Set out exactly every line of the entries below, starting at the line that holds "check | -0.01 |" and stopping after the line that holds "check | 1.03 |".

*Raw data*.
►
| Formula | Method | Remark | φBn [eV] |
|---|---|---|---|
| 1L-ZrSe3 in contact with ruthenium(0001) | ML-r2SCAN+rVV10 with HSE06 band edges | this method failed a lab check | 0.18 |
| 1L-ZrS2 in contact with PtTe | ML-r2SCAN+rVV10 with HSE06 band edges | this method failed a lab check | 0.29 |
| 1L-WSSe (S side down) in contact with cobalt(0001) | ML-r2SCAN+rVV10 with HSE06 band edges | this method failed a lab check | 0.58 |
| 1L-ZrS3 in contact with tungsten(110) | ML-r2SCAN+rVV10 with HSE06 band edges | this method failed a lab check | -0.04 |
| 1L-WS2 in contact with molybdenum(111) | ML-r2SCAN+rVV10 with HSE06 band edges | this method failed a lab check | 0.67 |
| 1L-PdSe2 in contact with CuZn(110) | ML-r2SCAN+rVV10 with HSE06 band edges | this method failed a lab check | 0.94 |
| 1L-BiOCl in contact with nickel monoaluminide (110) | ML-r2SCAN+rVV10 with HSE06 band edges | this method failed a lab check | -0.01 |
| 1L-PdSe2 in contact with palladium(111) | ML-r2SCAN+rVV10 with HSE06 band edges | this method failed a lab check | 1.03 |
| monolayer SnO on IrO2(110) | ML-r2SCAN+rVV10 with HSE06 band edges | this method failed a lab check | 2.24 |
| 1L-InSe in contact with nickel monoaluminide (110) | ML-r2SCAN+rVV10 with HSE06 band edges | this method failed a lab check | 0.49 |
| 1L-WSi2N4 in contact with titanium nitride (100) | ML-r2SCAN+rVV10 with HSE06 band edges | this method failed a lab check | 0.08 |
| 1L-MoSSe (Se side down) in contact with Ti3C2Cl2 | ML-r2SCAN+rVV10 with HSE06 band edges | this method failed a lab check | 1.00 |
| monolayer WSSe (S side down) on Au(100) | ML-r2SCAN+rVV10 with HSE06 band edges | this method failed a lab check | 0.66 |
| 1L-SnO in contact with tantalum(111) | ML-r2SCAN+rVV10 with HSE06 band edges | this method failed a lab check | 1.83 |
| 1L-Bi2Te3 in contact with tantalum(100) | ML-r2SCAN+rVV10 with HSE06 band edges | this method failed a lab check | -0.54 |
| monolayer phosphorene on Co(0001) | ML-r2SCAN+rVV10 with HSE06 band edges | this method failed a lab check | 0.57 |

Predictions of a model fitted to DFT:

With ML-r2SCAN, we obtain for Mg4NiAg3 in P4/mmm, #123 a shear modulus of 32.3 GPa.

tetragonal Ba6Sr12Ca3As4S31 in I4/mmm, no. 139, scandium substitutional on calcium; ML-r2SCAN+rVV10 with HSE06 band edges (remark: further charges may be stable); transition level above valence band (0/-1) 1.7 eV
Ca7Ti2Zn9Se20 in P-43m, Cr on Ca's site; ML-HSE06 (remark: further charges may be stable); transition level above valence band (0/-1) 1.9 eV
trigonal tellurium in P3121, no. 152, substitutional bismuth impurity; ML-HSE06 (remark: further charges may be stable); transition level above valence band (0/-1) 0.0 eV
tetragonal K6Na4Li2Hf3S12 in P-42m, no. 111, vacant potassium site; ML-r2SCAN with HSE06 band edges (remark: further charges may be stable); transition level above valence band (0/-1) 1.0 eV
monoclinic TbSbSe4 in C2/c, no. 15, antisite antimony on the terbium sublattice; ML-r2SCAN with HSE06 band edges (remark: further charges may be stable; 4f levels left out); transition level above valence band (0/-1) 1.1 eV
orthorhombic platinum(IV) fluoride in Fdd2, no. 43, manganese substitutional on platinum; ML-r2SCAN with HSE06 band edges (remark: further charges may be stable); transition level above valence band (0/-1) 3.0 eV
ZnS2O7 in P21/c, Sr on O's site; ML-r2SCAN with HSE06 band edges (remark: further charges may be stable); transition level above valence band (0/-1) 5.0 eV
Sr3Al2N4 in C2/c, Al on Sr's site; ML-DD-RSH-CAM (remark: further charges may be stable); transition level above valence band (0/-1) 3.3 eV
trigonal Ag2ScTlO4 in P-3m1, no. 164, nitrogen substitutional on oxygen; ML-r2SCAN with HSE06 band edges (remark: further charges may be stable); transition level above valence band (0/-1) 0.9 eV
rhombohedral Ba3InRhS6 in R-3c, no. 167, nitrogen substitutional on sulfur; ML-r2SCAN with HSE06 band edges (remark: further charges may be stable); transition level above valence band (0/-1) 1.2 eV
tetragonal Cu2MgSnTe4 in I-42m, no. 121, calcium substitutional on tellurium; ML-HSE06 (remark: further charges may be stable); transition level above valence band (0/-1) 0.7 eV
monoclinic Ta2SiO7 in C2, no. 5, vacant oxygen site; ML-r2SCAN+rVV10 with HSE06 band edges (remark: further charges may be stable); transition level above valence band (0/-1) 4.5 eV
(001)-oriented Sr2Ba2As2O surface [#139] by ML-r²SCAN → ionization energy 2.70 eV
Ba2YSe3 [#164] by ML-r²SCAN+rVV10 → plasma frequency 2.99 eV
zinc azide [#14] by ML-r²SCAN+rVV10 → formation energy 0.21 eV per atom
Mo2O4(P2O7) [#9], neutral oxygen vacancy (VO), O-rich growth conditions by ML-r²SCAN → formation energy 2.60 eV
RbCO3 [R3m], (11-23) surface by ML-r²SCAN → surface energy 0.19 J/m²
Te3Ga [#65] by ML-r²SCAN (remark: without LO-TO splitting) → highest zone-center phonon 185 cm⁻¹
Rh2Al2Bi [P3m1] by ML-r²SCAN+rVV10 → predicted band gap 0.00 eV
a-Si0.6La0.29Ti0.11O1.86 by ML-r²SCAN (remark: a learned potential made the glass) → formation energy -3.19 eV/atom
Si1−xGex (x = 0.90625)/In0.3125Al0.6875As0.9375Sb0.0625 heterojunction, coherently strained to (110)-oriented Si0.5Ge0.5 by ML-HSE06 with spin–orbit coupling (remark: this method failed a lab check) → electron barrier from the first layer into the second -0.14 eV
Ba3CaGeN4 [#52] by ML-r²SCAN → electronic permittivity 6.13
ZrRhTe [#63] by ML-r²SCAN → shear modulus 24.0 GPa
MgCd3Te4 [#121], aluminum replacing magnesium (AlMg) by ML-r²SCAN+rVV10 with HSE06 band edges (remark: further charges may be stable) → transition level above valence band (+1/0) 1.99 eV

Estimates, from a fitted model

# ML-estimated band gap [electron-volts]; ML-estimated bulk modulus [GPa]; ML-estimated volume per atom [Å³]
cubic KZnN (F4̄3m) is 1.29 64 16.68
NaSmAs₄O₁₂ is 4.54 73 13.46
Bi₂Te₁.₇Se₁.₃ is 0.23 40.0 31.5
Rb₀.₀₇Cs₀.₉₃PbI₃ is 1.85 12.1 45.9
NdTlAs₂S₆ is 1.95 30.0 24.2
Ba2InSb0.9Sc0.1Se5 is 1.96 41.3 29.6
RbTa₃(SeO₆)₂ is 3.93 63 15.17
Al₀.₉₆In₀.₀₄Cl₃ is 6.27 15.9 22.9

Compound  Functional  Remark  E-modulus [GPa]
amorphous Al34B66 (at.%, 2.911 g/cc)  ML-r2SCAN+rVV10  a learned potential made the glass  321
amorphous Ge15Se26S59 (at.%)  ML-r2SCAN+rVV10  a learned potential made the glass  11
amorphous Ta2O5–ZrO2–WO3–HfO2 (33.3 mol% Ta2O5, 33.3 mol% ZrO2, 24 mol% WO3, 9.3 mol% HfO2)  ML-r2SCAN+rVV10  a learned potential made the glass  83
amorphous SiO2–Y2O3–SnO2 (86.3 mol% SiO2, 9.3 mol% Y2O3, 4.4 mol% SnO2)  ML-r2SCAN+rVV10  a learned potential made the glass  70
amorphous Te80Sb20  ML-r2SCAN+rVV10  a learned potential made the glass  20
amorphous B75Zr25  ML-r2SCAN  a learned potential made the glass; the modulus is about 15% above a fully relaxed glass's  238
amorphous C36Si53H11 at 2.134 g/cm³  ML-r2SCAN+rVV10  a learned potential made the glass  125
amorphous Zr67Zn33 oxide  ML-r2SCAN+rVV10  a learned potential made the glass  127
amorphous La2O3–Nb2O5–Bi2O3–SiO2 (38.9 mol% La2O3, 31.5 mol% Nb2O5, 14.8 mol% Bi2O3, 14.8 mol% SiO2)  ML-r2SCAN+rVV10  a learned potential made the glass  71
amorphous SnO2–HfO2–SiO2 (66 mol% SnO2, 26 mol% HfO2, 8 mol% SiO2)  ML-r2SCAN+rVV10  a learned potential made the glass  127
amorphous As40Ge24Te36  ML-r2SCAN+rVV10  a learned potential made the glass  26
Zr51Pt36Cu8B5 glass (at.%)  ML-r2SCAN  a learned potential made the glass; the modulus is about 15% above a fully relaxed glass's  95
amorphous TiO2–Al2O3–Sc2O3 (55.1 mol% TiO2, 26.1 mol% Al2O3, 18.8 mol% Sc2O3)  ML-r2SCAN+rVV10  a learned potential made the glass  137
amorphous AlO0.67N0.55  ML-r2SCAN+rVV10  a learned potential made the glass  198
amorphous Ge23Sb16Te22S39 (at.%)  ML-r2SCAN+rVV10  a learned potential made the glass  21
Co73Si21C6 glass (at.%)  ML-r2SCAN  a learned potential made the glass; the modulus is about 15% above a fully relaxed glass's  174
amorphous C47H41Sn12 at 1.590 g/cm³  ML-r2SCAN+rVV10  a learned potential made the glass  51
amorphous Nb57Si25Hf18 oxide  ML-r2SCAN+rVV10  a learned potential made the glass  71
amorphous Ti48H52 (at.%, 2.084 g/cc)  ML-r2SCAN+rVV10  a learned potential made the glass  131
Fe58Co14Ta7B21 glass (at.%)  ML-r2SCAN  a learned potential made the glass; the modulus is about 15% above a fully relaxed glass's  181
amorphous Ta81B11H8 (at.%)  ML-r2SCAN  a learned potential made the glass; the modulus is about 15% above a fully relaxed glass's  168
W81Mg19 glass (at.%)  ML-r2SCAN  a learned potential made the glass; the modulus is about 15% above a fully relaxed glass's  165
amorphous Si23Sb56Te4Se17 (at.%)  ML-r2SCAN+rVV10  a learned potential made the glass  33
amorphous Ge13Sb8Te50Se29  ML-r2SCAN+rVV10  a learned potential made the glass  18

formula & space group & case & functional & result \\
\hline
Be2CrO4 & I-4 & - & ML-DFT-r2SCAN & r2SCAN-BTE orientationally averaged lattice thermal conductivity at room temperature in the isotopically pure limit 39 W/(m K) \\
monoclinic Zn6NbY6Ge2O21 & No. 12 & - & ML-DFT-r2SCAN & r2SCAN-BTE orientationally averaged lattice thermal conductivity at room temperature in the isotopically pure limit 5 W/(m K) \\
Mg2In2Te3S2 & P-3m1 & at 300 K & ML-r2SCAN+rVV10 & κ_lat without phonon-isotope scattering 2.2 W/(m K) \\
trigonal IrNaSe2 & No. 164 & - & ML-DFT-r2SCAN & r2SCAN-BTE orientationally averaged lattice thermal conductivity at room temperature in the isotopically pure limit 8 W/(m K) \\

an ML model of the study of a defect (r2SCAN+rVV10, against HSE06's band edges, with one trapped carrier's self-interaction removed) gives an interstitial Cl atom (Cl(i)) in triclinic Al2Si4O11 (space group P-1) (remark: further charges may be stable) a defect formation energy for a midgap Fermi level, minimized over the allowed atomic chemical potentials of 0.94 eV. ML-r2SCAN with HSE06 band edges gives Rh substituting for Ga (RhGa) in tetragonal ordered Ga0.75Al0.25P (space group I-42m) (in the growth environment that most promotes this defect) (remark: further charges may be stable) a formation energy with the Fermi level at midgap of 2.38 eV. ML-r2SCAN with HSE06 band edges gives O vacancy in Ca7AgZn8O16 (space group P-31c) (in the growth that favours it most) (remark: further charges may be stable) a formation energy with the Fermi level at midgap of 1.20 eV. ML-r2SCAN with HSE06 band edges predicts that an interstitial H atom (H(i)) in hexagonal Mg2Ti3O8 (magnesium titanium oxide) (space group P63mc) (in the growth environment that most promotes this defect) (remark: further charges may be stable) has a formation energy with the Fermi level at midgap of -0.66 eV. an ML model of the study of a defect (r2SCAN, against HSE06's band edges) predicts that an interstitial Cu atom (Cu(i)) in langasite-type La3Ga5SnO14 (remark: further charges may be stable) has a defect formation energy for a midgap Fermi level, minimized over the allowed atomic chemical potentials of 1.59 eV. ML-r2SCAN with HSE06 band edges predicts that Ta substituting for O (TaO) in monoclinic ordered Mg0.25Zn0.75O (space group Cm) (in the growth environment that most promotes this defect) (remark: further charges may be stable) has a formation energy with the Fermi level at midgap of 3.49 eV. ML-r2SCAN with HSE06 band edges predicts that Au substituting for Li (AuLi) in monoclinic Li3TaO4 (lithium tantalum oxide) (space group C2/c) (in the growth environment that most promotes this defect) (remark: further charges may be stable) has a formation energy with the Fermi level at midgap of 1.79 eV. an ML model of the study of a defect (r2SCAN, against HSE06's band edges) predicts that H substituting for O (HO) in trigonal ordered Mg0.5Zn0.5O (space group P3m1) (remark: further charges may be stable) has a defect formation energy for a midgap Fermi level, minimized over the allowed atomic chemical potentials of 0.70 eV.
◄
*Completed exercise*.
| 1L-BiOCl in contact with nickel monoaluminide (110) | ML-r2SCAN+rVV10 with HSE06 band edges | this method failed a lab check | -0.01 |
| 1L-PdSe2 in contact with palladium(111) | ML-r2SCAN+rVV10 with HSE06 band edges | this method failed a lab check | 1.03 |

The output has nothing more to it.